§ Task to complete: Return the data below exactly, but only from the line containing "Ba₄CuZn [P4/mmm] by" through the line containing "RuRh₄ [I4/m] by", with both of those lines included.

===== Input

MnS₂ (manganese disulfide) [R3̄m], two-dimensional crystal, number of layers: 3 by rev-vdW-DF2 → density of states within about 0.2 eV of the Fermi level 0.455 states/eV per atom, spin polarisation near the Fermi level -15.53 %, largest spin moment on one atom 2.720 μB
PtCu₅Zn₆ [Immm], (001) surface plane, 17.2 Å thin film by SG4 → density of states within about 0.2 eV of the Fermi level 0.337 states/eV per atom
Ba₄CuZn [P4/mmm] by optB86b-vdW → density of states within about 0.2 eV of the Fermi level 1.156 states/eV per atom
RuRh₄ [I4/m] by LDA → density of states within about 0.2 eV of the Fermi level 1.206 states/eV per atom
TiVO₄ [C222₁], (110) surface plane, 13.8 Å thin film by WC → density of states within about 0.2 eV of the Fermi level 0.291 states/eV per atom, spin polarisation near the Fermi level 92.22 %, largest spin moment on one atom 1.338 μB
TiGeO4, (100) film, about 9 Å thick (on the ordered crystal's own axes), with Nb for the outermost Ti by HSE06 → density of states within about 0.2 eV of the Fermi level 0.027 states/eV per atom
ZrGe (zirconium monogermanide) [Cmcm], (010) surface plane, 5.0 Å thin film by r²SCAN+SOC → density of states within about 0.2 eV of the Fermi level 0.459 states/eV per atom
VMoC [P3m1] by r²SCAN → density of states within about 0.2 eV of the Fermi level 0.473 states/eV per atom, mean Fermi velocity 4.856 10⁵ m/s
Sc3IrGa2Al3, (10-10) film, about 12 Å thick (on the ordered crystal's own axes), with Sn for the outermost Ga by HSE06 (remark: doubtful: the average over energy may be far from the value at the Fermi level itself, and can even change the other way) → density of states within about 0.2 eV of the Fermi level 0.489 states/eV per atom
Mn₂Ga₂Ge [P3̄m1] by r²SCAN → density of states within about 0.2 eV of the Fermi level 0.562 states/eV per atom, spin polarisation near the Fermi level -55.95 %, largest spin moment on one atom 2.770 μB
NiBi₄ [P4/nbm] by SG4 → density of states within about 0.2 eV of the Fermi level 0.489 states/eV per atom
D1a WNi₄, (101) surface plane, 11.9 Å thin film by OFR2 → density of states within about 0.2 eV of the Fermi level 0.900 states/eV per atom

==========

§ Exercise output:
Ba₄CuZn [P4/mmm] by optB86b-vdW → density of states within about 0.2 eV of the Fermi level 1.156 states/eV per atom
RuRh₄ [I4/m] by LDA → density of states within about 0.2 eV of the Fermi level 1.206 states/eV per atom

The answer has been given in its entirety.